§ **EXERCISE BRIEF**:
Each of the entries should be retyped precisely as it appears.

+++ RECORD SET +++

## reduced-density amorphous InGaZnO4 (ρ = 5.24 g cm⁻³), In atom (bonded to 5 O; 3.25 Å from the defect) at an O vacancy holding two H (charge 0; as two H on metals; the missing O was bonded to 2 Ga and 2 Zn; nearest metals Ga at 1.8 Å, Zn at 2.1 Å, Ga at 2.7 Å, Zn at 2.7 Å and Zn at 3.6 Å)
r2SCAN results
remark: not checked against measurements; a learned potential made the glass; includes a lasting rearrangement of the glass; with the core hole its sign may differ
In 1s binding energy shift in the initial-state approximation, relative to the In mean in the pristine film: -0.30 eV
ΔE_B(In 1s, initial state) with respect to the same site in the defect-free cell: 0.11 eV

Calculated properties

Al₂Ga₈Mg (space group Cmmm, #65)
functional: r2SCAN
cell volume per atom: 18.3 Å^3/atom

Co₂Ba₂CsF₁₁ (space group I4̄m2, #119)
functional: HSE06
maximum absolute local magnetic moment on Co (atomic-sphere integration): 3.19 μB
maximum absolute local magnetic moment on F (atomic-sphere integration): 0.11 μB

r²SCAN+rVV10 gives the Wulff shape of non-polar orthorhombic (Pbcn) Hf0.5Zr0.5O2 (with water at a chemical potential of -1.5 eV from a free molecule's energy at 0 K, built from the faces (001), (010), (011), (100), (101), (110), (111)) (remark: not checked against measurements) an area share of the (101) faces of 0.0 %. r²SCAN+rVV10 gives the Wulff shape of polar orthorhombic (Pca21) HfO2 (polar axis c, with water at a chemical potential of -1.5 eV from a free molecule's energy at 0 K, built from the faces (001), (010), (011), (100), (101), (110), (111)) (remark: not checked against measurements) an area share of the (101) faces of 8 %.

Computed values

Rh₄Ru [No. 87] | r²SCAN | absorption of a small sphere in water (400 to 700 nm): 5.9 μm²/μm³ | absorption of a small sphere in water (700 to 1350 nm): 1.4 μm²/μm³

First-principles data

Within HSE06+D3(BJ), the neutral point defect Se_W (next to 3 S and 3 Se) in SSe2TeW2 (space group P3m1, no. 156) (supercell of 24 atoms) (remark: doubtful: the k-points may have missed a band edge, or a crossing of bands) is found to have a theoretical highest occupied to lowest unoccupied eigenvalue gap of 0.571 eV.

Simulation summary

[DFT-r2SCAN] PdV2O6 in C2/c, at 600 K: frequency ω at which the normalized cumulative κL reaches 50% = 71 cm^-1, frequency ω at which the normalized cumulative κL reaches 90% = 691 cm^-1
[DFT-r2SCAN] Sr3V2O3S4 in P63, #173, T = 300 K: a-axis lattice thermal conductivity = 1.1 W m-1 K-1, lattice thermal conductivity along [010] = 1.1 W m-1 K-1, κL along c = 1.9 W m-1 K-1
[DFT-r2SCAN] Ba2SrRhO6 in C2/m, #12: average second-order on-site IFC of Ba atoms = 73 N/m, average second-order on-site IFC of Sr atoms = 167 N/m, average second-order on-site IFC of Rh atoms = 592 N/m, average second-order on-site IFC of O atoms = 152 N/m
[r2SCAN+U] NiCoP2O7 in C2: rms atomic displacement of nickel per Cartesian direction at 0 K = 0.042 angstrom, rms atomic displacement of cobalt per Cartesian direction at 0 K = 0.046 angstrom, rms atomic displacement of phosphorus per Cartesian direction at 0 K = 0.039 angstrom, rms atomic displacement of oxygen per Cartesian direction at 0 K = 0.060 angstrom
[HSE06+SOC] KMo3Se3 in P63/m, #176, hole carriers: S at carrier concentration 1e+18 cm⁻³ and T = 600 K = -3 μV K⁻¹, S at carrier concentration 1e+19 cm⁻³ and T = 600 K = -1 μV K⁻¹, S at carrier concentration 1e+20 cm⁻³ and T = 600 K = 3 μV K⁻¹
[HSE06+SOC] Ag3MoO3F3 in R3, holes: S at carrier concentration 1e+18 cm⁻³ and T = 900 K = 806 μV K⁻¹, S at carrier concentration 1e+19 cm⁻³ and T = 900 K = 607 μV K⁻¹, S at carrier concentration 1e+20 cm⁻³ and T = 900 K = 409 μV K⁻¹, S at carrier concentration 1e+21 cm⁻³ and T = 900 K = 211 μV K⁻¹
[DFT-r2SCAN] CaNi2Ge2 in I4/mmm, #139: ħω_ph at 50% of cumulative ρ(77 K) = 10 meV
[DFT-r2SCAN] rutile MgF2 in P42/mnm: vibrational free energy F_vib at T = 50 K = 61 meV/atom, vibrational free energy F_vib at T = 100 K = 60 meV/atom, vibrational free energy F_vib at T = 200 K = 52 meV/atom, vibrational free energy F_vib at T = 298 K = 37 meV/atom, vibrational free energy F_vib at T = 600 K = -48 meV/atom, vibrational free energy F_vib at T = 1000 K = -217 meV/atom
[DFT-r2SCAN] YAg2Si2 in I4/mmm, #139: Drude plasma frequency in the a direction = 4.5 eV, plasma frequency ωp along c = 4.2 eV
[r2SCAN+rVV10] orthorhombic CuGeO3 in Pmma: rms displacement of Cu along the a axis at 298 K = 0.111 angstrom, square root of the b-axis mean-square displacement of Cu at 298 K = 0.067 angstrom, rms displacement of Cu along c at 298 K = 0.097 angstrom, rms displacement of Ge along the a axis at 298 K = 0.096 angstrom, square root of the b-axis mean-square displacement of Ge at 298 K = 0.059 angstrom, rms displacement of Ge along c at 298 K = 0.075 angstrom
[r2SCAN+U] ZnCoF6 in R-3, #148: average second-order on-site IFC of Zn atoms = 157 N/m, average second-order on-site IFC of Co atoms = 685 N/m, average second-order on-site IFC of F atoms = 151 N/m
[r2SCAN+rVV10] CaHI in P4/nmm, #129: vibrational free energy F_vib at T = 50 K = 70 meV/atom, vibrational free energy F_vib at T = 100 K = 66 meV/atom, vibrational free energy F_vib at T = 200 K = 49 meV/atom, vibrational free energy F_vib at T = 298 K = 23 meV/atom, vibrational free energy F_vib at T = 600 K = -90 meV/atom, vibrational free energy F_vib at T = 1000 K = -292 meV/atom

+++

§ **YOUR SOLUTION**:
## reduced-density amorphous InGaZnO4 (ρ = 5.24 g cm⁻³), In atom (bonded to 5 O; 3.25 Å from the defect) at an O vacancy holding two H (charge 0; as two H on metals; the missing O was bonded to 2 Ga and 2 Zn; nearest metals Ga at 1.8 Å, Zn at 2.1 Å, Ga at 2.7 Å, Zn at 2.7 Å and Zn at 3.6 Å)
r2SCAN results
remark: not checked against measurements; a learned potential made the glass; includes a lasting rearrangement of the glass; with the core hole its sign may differ
In 1s binding energy shift in the initial-state approximation, relative to the In mean in the pristine film: -0.30 eV
ΔE_B(In 1s, initial state) with respect to the same site in the defect-free cell: 0.11 eV

Calculated properties

Al₂Ga₈Mg (space group Cmmm, #65)
functional: r2SCAN
cell volume per atom: 18.3 Å^3/atom

Co₂Ba₂CsF₁₁ (space group I4̄m2, #119)
functional: HSE06
maximum absolute local magnetic moment on Co (atomic-sphere integration): 3.19 μB
maximum absolute local magnetic moment on F (atomic-sphere integration): 0.11 μB

r²SCAN+rVV10 gives the Wulff shape of non-polar orthorhombic (Pbcn) Hf0.5Zr0.5O2 (with water at a chemical potential of -1.5 eV from a free molecule's energy at 0 K, built from the faces (001), (010), (011), (100), (101), (110), (111)) (remark: not checked against measurements) an area share of the (101) faces of 0.0 %. r²SCAN+rVV10 gives the Wulff shape of polar orthorhombic (Pca21) HfO2 (polar axis c, with water at a chemical potential of -1.5 eV from a free molecule's energy at 0 K, built from the faces (001), (010), (011), (100), (101), (110), (111)) (remark: not checked against measurements) an area share of the (101) faces of 8 %.

Computed values

Rh₄Ru [No. 87] | r²SCAN | absorption of a small sphere in water (400 to 700 nm): 5.9 μm²/μm³ | absorption of a small sphere in water (700 to 1350 nm): 1.4 μm²/μm³

First-principles data

Within HSE06+D3(BJ), the neutral point defect Se_W (next to 3 S and 3 Se) in SSe2TeW2 (space group P3m1, no. 156) (supercell of 24 atoms) (remark: doubtful: the k-points may have missed a band edge, or a crossing of bands) is found to have a theoretical highest occupied to lowest unoccupied eigenvalue gap of 0.571 eV.

Simulation summary

[DFT-r2SCAN] PdV2O6 in C2/c, at 600 K: frequency ω at which the normalized cumulative κL reaches 50% = 71 cm^-1, frequency ω at which the normalized cumulative κL reaches 90% = 691 cm^-1
[DFT-r2SCAN] Sr3V2O3S4 in P63, #173, T = 300 K: a-axis lattice thermal conductivity = 1.1 W m-1 K-1, lattice thermal conductivity along [010] = 1.1 W m-1 K-1, κL along c = 1.9 W m-1 K-1
[DFT-r2SCAN] Ba2SrRhO6 in C2/m, #12: average second-order on-site IFC of Ba atoms = 73 N/m, average second-order on-site IFC of Sr atoms = 167 N/m, average second-order on-site IFC of Rh atoms = 592 N/m, average second-order on-site IFC of O atoms = 152 N/m
[r2SCAN+U] NiCoP2O7 in C2: rms atomic displacement of nickel per Cartesian direction at 0 K = 0.042 angstrom, rms atomic displacement of cobalt per Cartesian direction at 0 K = 0.046 angstrom, rms atomic displacement of phosphorus per Cartesian direction at 0 K = 0.039 angstrom, rms atomic displacement of oxygen per Cartesian direction at 0 K = 0.060 angstrom
[HSE06+SOC] KMo3Se3 in P63/m, #176, hole carriers: S at carrier concentration 1e+18 cm⁻³ and T = 600 K = -3 μV K⁻¹, S at carrier concentration 1e+19 cm⁻³ and T = 600 K = -1 μV K⁻¹, S at carrier concentration 1e+20 cm⁻³ and T = 600 K = 3 μV K⁻¹
[HSE06+SOC] Ag3MoO3F3 in R3, holes: S at carrier concentration 1e+18 cm⁻³ and T = 900 K = 806 μV K⁻¹, S at carrier concentration 1e+19 cm⁻³ and T = 900 K = 607 μV K⁻¹, S at carrier concentration 1e+20 cm⁻³ and T = 900 K = 409 μV K⁻¹, S at carrier concentration 1e+21 cm⁻³ and T = 900 K = 211 μV K⁻¹
[DFT-r2SCAN] CaNi2Ge2 in I4/mmm, #139: ħω_ph at 50% of cumulative ρ(77 K) = 10 meV
[DFT-r2SCAN] rutile MgF2 in P42/mnm: vibrational free energy F_vib at T = 50 K = 61 meV/atom, vibrational free energy F_vib at T = 100 K = 60 meV/atom, vibrational free energy F_vib at T = 200 K = 52 meV/atom, vibrational free energy F_vib at T = 298 K = 37 meV/atom, vibrational free energy F_vib at T = 600 K = -48 meV/atom, vibrational free energy F_vib at T = 1000 K = -217 meV/atom
[DFT-r2SCAN] YAg2Si2 in I4/mmm, #139: Drude plasma frequency in the a direction = 4.5 eV, plasma frequency ωp along c = 4.2 eV
[r2SCAN+rVV10] orthorhombic CuGeO3 in Pmma: rms displacement of Cu along the a axis at 298 K = 0.111 angstrom, square root of the b-axis mean-square displacement of Cu at 298 K = 0.067 angstrom, rms displacement of Cu along c at 298 K = 0.097 angstrom, rms displacement of Ge along the a axis at 298 K = 0.096 angstrom, square root of the b-axis mean-square displacement of Ge at 298 K = 0.059 angstrom, rms displacement of Ge along c at 298 K = 0.075 angstrom
[r2SCAN+U] ZnCoF6 in R-3, #148: average second-order on-site IFC of Zn atoms = 157 N/m, average second-order on-site IFC of Co atoms = 685 N/m, average second-order on-site IFC of F atoms = 151 N/m
[r2SCAN+rVV10] CaHI in P4/nmm, #129: vibrational free energy F_vib at T = 50 K = 70 meV/atom, vibrational free energy F_vib at T = 100 K = 66 meV/atom, vibrational free energy F_vib at T = 200 K = 49 meV/atom, vibrational free energy F_vib at T = 298 K = 23 meV/atom, vibrational free energy F_vib at T = 600 K = -90 meV/atom, vibrational free energy F_vib at T = 1000 K = -292 meV/atom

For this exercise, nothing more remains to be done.